▸ YOUR TASK
Beneath this sentence is a set of records; write each of them out exactly.

▸ RECORDS TO PROCESS
Simulation summary

amorphous In-Ga-Zn oxide (In:Ga:Zn = 1:2:1), O vacancy (charge +1; the missing O was bonded to 1 In, 1 Ga and 1 Zn; nearest metals Ga at 2.0 Å, Zn at 2.0 Å, In at 2.9 Å, Ga at 3.1 Å and Ga at 3.2 Å) by HSE06 on r2SCAN geometries (remark: not checked against measurements; a learned potential made the glass; this form is never the stable one in HSE06) → In, Ga and H hyperfine-induced ESR width (SD of the full spectrum about its centre) 75.5 mT, standard deviation of the complete electron paramagnetic resonance line shape from hyperfine coupling to all indium, gallium and hydrogen nuclei but the single largest contributor 11.0 mT, fractional spin participation ratio in a supercell of approximately 170 atoms 0.031
amorphous In$_2$O$_3$, O vacancy (charge +1; the missing O was bonded to 3 In; nearest metals In at 2.0 Å, In at 2.1 Å, In at 2.5 Å, In at 3.4 Å and In at 3.7 Å) by HSE06 on r2SCAN geometries (remark: not checked against measurements; a learned potential made the glass; this form is never the stable one in HSE06) → In, Ga and H hyperfine-induced ESR width (SD of the full spectrum about its centre) 245.4 mT, standard deviation of the complete electron paramagnetic resonance line shape from hyperfine coupling to all indium, gallium and hydrogen nuclei but the single largest contributor 120.8 mT, fractional spin participation ratio in a supercell of approximately 180 atoms 0.047
amorphous In-Ga-Zn oxide (In:Ga:Zn = 2:3:1), interstitial H (charge 0; as H on metal; nearest metals Zn at 1.9 Å, Zn at 1.9 Å, In at 2.8 Å, In at 3.0 Å and Ga at 3.2 Å) by LAK on r2SCAN geometries (remark: not checked against measurements; a learned potential made the glass; this form is never the stable one in HSE06) → In, Ga and H hyperfine-induced ESR width (SD of the full spectrum about its centre) 14.8 mT, standard deviation of the complete electron paramagnetic resonance line shape from hyperfine coupling to all indium, gallium and hydrogen nuclei but the single largest contributor 7.0 mT, fractional spin participation ratio in a supercell of approximately 170 atoms 0.058
a-InGaZnO$_4$ obtained at a quenching rate of 270 K ps⁻¹, O vacancy (charge +1; the missing O was bonded to 1 In and 2 Ga; nearest metals Ga at 1.5 Å, Ga at 1.7 Å, In at 2.4 Å, In at 3.4 Å and In at 3.7 Å) by HSE06 on r2SCAN geometries (remark: not checked against measurements; a learned potential made the glass; this form is never the stable one in HSE06) → In, Ga and H hyperfine-induced ESR width (SD of the full spectrum about its centre) 60.0 mT, standard deviation of the complete electron paramagnetic resonance line shape from hyperfine coupling to all indium, gallium and hydrogen nuclei but the single largest contributor 31.2 mT, fractional spin participation ratio in a supercell of approximately 170 atoms 0.046
amorphous In-Ga-Zn oxide (In:Ga:Zn = 2:1:3), O vacancy (charge +1) by r2SCAN meta-GGA (remark: not checked against measurements; a learned potential made the glass; such forms are almost never the stable ones; most sites may ionize in a larger cell; some sites aren't minima in HSE06) → standard deviation σ of the entire electron paramagnetic resonance spectrum due to indium, gallium and hydrogen hyperfine splittings, mean of 17 sites 236.2 mT, narrowest overall EPR linewidth (standard deviation) from In, Ga and H hyperfine interactions across 17 sites 38.9 mT, total In, Ga and H hyperfine broadening of the ESR signal (1σ), highest of 17 sites 487.4 mT, site-to-site scatter (1σ, 17 sites) in the standard deviation of the entire EPR pattern arising from In, Ga and H hyperfine interactions 147.1 mT

Computed values

orthorhombic ordered MoS1.5Te0.5 (No. 25), molybdenum-site bismuth (site 4 of 4), substituted fraction x = 1/8 by HSE → computed energy gap between occupied and unoccupied states 0.000 eV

First-principles data

| Formula | Space group | System | Method | Result |
|---|---|---|---|---|
| LaRuSiO | P4/nmm | partner: MgO(001) | r2SCAN meta-GGA | work of adhesion to the (001) face of MgO calculated with the r²SCAN meta-GGA 1.16 J m-2; r2SCAN adhesion-to-cohesion ratio on the (001) surface of MgO 0.52 |
| B1 W2 | I4/mcm, No. 140 | partner: MgO(001) | r2SCAN meta-GGA | work of adhesion to the (001) face of MgO calculated with the r²SCAN meta-GGA 0.56 J m-2 |
| Bi13 La1 Sc26 | P4mm, No. 99 | - | r2SCAN meta-GGA | work of adhesion to the (001) face of MgO calculated with the r²SCAN meta-GGA 0.54 J m-2 |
We ran DFT-r2SCAN on Mo impurity at the Σ7 (21-30)[0001] symmetric tilt grain boundary in hexagonal close-packed Ru (0.61 nm² per solute atom) (remark: not checked against measurements; the host has moments that may be an artifact) and found that its solute segregation energy at the as-cleaved fracture surface, no redistribution to more stable sites, relative to a substitutional site in bulk Ru (negative means attraction to the surface) is -0.09 eV.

▸ SOLVED EXERCISE
Simulation summary

amorphous In-Ga-Zn oxide (In:Ga:Zn = 1:2:1), O vacancy (charge +1; the missing O was bonded to 1 In, 1 Ga and 1 Zn; nearest metals Ga at 2.0 Å, Zn at 2.0 Å, In at 2.9 Å, Ga at 3.1 Å and Ga at 3.2 Å) by HSE06 on r2SCAN geometries (remark: not checked against measurements; a learned potential made the glass; this form is never the stable one in HSE06) → In, Ga and H hyperfine-induced ESR width (SD of the full spectrum about its centre) 75.5 mT, standard deviation of the complete electron paramagnetic resonance line shape from hyperfine coupling to all indium, gallium and hydrogen nuclei but the single largest contributor 11.0 mT, fractional spin participation ratio in a supercell of approximately 170 atoms 0.031
amorphous In$_2$O$_3$, O vacancy (charge +1; the missing O was bonded to 3 In; nearest metals In at 2.0 Å, In at 2.1 Å, In at 2.5 Å, In at 3.4 Å and In at 3.7 Å) by HSE06 on r2SCAN geometries (remark: not checked against measurements; a learned potential made the glass; this form is never the stable one in HSE06) → In, Ga and H hyperfine-induced ESR width (SD of the full spectrum about its centre) 245.4 mT, standard deviation of the complete electron paramagnetic resonance line shape from hyperfine coupling to all indium, gallium and hydrogen nuclei but the single largest contributor 120.8 mT, fractional spin participation ratio in a supercell of approximately 180 atoms 0.047
amorphous In-Ga-Zn oxide (In:Ga:Zn = 2:3:1), interstitial H (charge 0; as H on metal; nearest metals Zn at 1.9 Å, Zn at 1.9 Å, In at 2.8 Å, In at 3.0 Å and Ga at 3.2 Å) by LAK on r2SCAN geometries (remark: not checked against measurements; a learned potential made the glass; this form is never the stable one in HSE06) → In, Ga and H hyperfine-induced ESR width (SD of the full spectrum about its centre) 14.8 mT, standard deviation of the complete electron paramagnetic resonance line shape from hyperfine coupling to all indium, gallium and hydrogen nuclei but the single largest contributor 7.0 mT, fractional spin participation ratio in a supercell of approximately 170 atoms 0.058
a-InGaZnO$_4$ obtained at a quenching rate of 270 K ps⁻¹, O vacancy (charge +1; the missing O was bonded to 1 In and 2 Ga; nearest metals Ga at 1.5 Å, Ga at 1.7 Å, In at 2.4 Å, In at 3.4 Å and In at 3.7 Å) by HSE06 on r2SCAN geometries (remark: not checked against measurements; a learned potential made the glass; this form is never the stable one in HSE06) → In, Ga and H hyperfine-induced ESR width (SD of the full spectrum about its centre) 60.0 mT, standard deviation of the complete electron paramagnetic resonance line shape from hyperfine coupling to all indium, gallium and hydrogen nuclei but the single largest contributor 31.2 mT, fractional spin participation ratio in a supercell of approximately 170 atoms 0.046
amorphous In-Ga-Zn oxide (In:Ga:Zn = 2:1:3), O vacancy (charge +1) by r2SCAN meta-GGA (remark: not checked against measurements; a learned potential made the glass; such forms are almost never the stable ones; most sites may ionize in a larger cell; some sites aren't minima in HSE06) → standard deviation σ of the entire electron paramagnetic resonance spectrum due to indium, gallium and hydrogen hyperfine splittings, mean of 17 sites 236.2 mT, narrowest overall EPR linewidth (standard deviation) from In, Ga and H hyperfine interactions across 17 sites 38.9 mT, total In, Ga and H hyperfine broadening of the ESR signal (1σ), highest of 17 sites 487.4 mT, site-to-site scatter (1σ, 17 sites) in the standard deviation of the entire EPR pattern arising from In, Ga and H hyperfine interactions 147.1 mT

Computed values

orthorhombic ordered MoS1.5Te0.5 (No. 25), molybdenum-site bismuth (site 4 of 4), substituted fraction x = 1/8 by HSE → computed energy gap between occupied and unoccupied states 0.000 eV

First-principles data

| Formula | Space group | System | Method | Result |
|---|---|---|---|---|
| LaRuSiO | P4/nmm | partner: MgO(001) | r2SCAN meta-GGA | work of adhesion to the (001) face of MgO calculated with the r²SCAN meta-GGA 1.16 J m-2; r2SCAN adhesion-to-cohesion ratio on the (001) surface of MgO 0.52 |
| B1 W2 | I4/mcm, No. 140 | partner: MgO(001) | r2SCAN meta-GGA | work of adhesion to the (001) face of MgO calculated with the r²SCAN meta-GGA 0.56 J m-2 |
| Bi13 La1 Sc26 | P4mm, No. 99 | - | r2SCAN meta-GGA | work of adhesion to the (001) face of MgO calculated with the r²SCAN meta-GGA 0.54 J m-2 |
We ran DFT-r2SCAN on Mo impurity at the Σ7 (21-30)[0001] symmetric tilt grain boundary in hexagonal close-packed Ru (0.61 nm² per solute atom) (remark: not checked against measurements; the host has moments that may be an artifact) and found that its solute segregation energy at the as-cleaved fracture surface, no redistribution to more stable sites, relative to a substitutional site in bulk Ru (negative means attraction to the surface) is -0.09 eV.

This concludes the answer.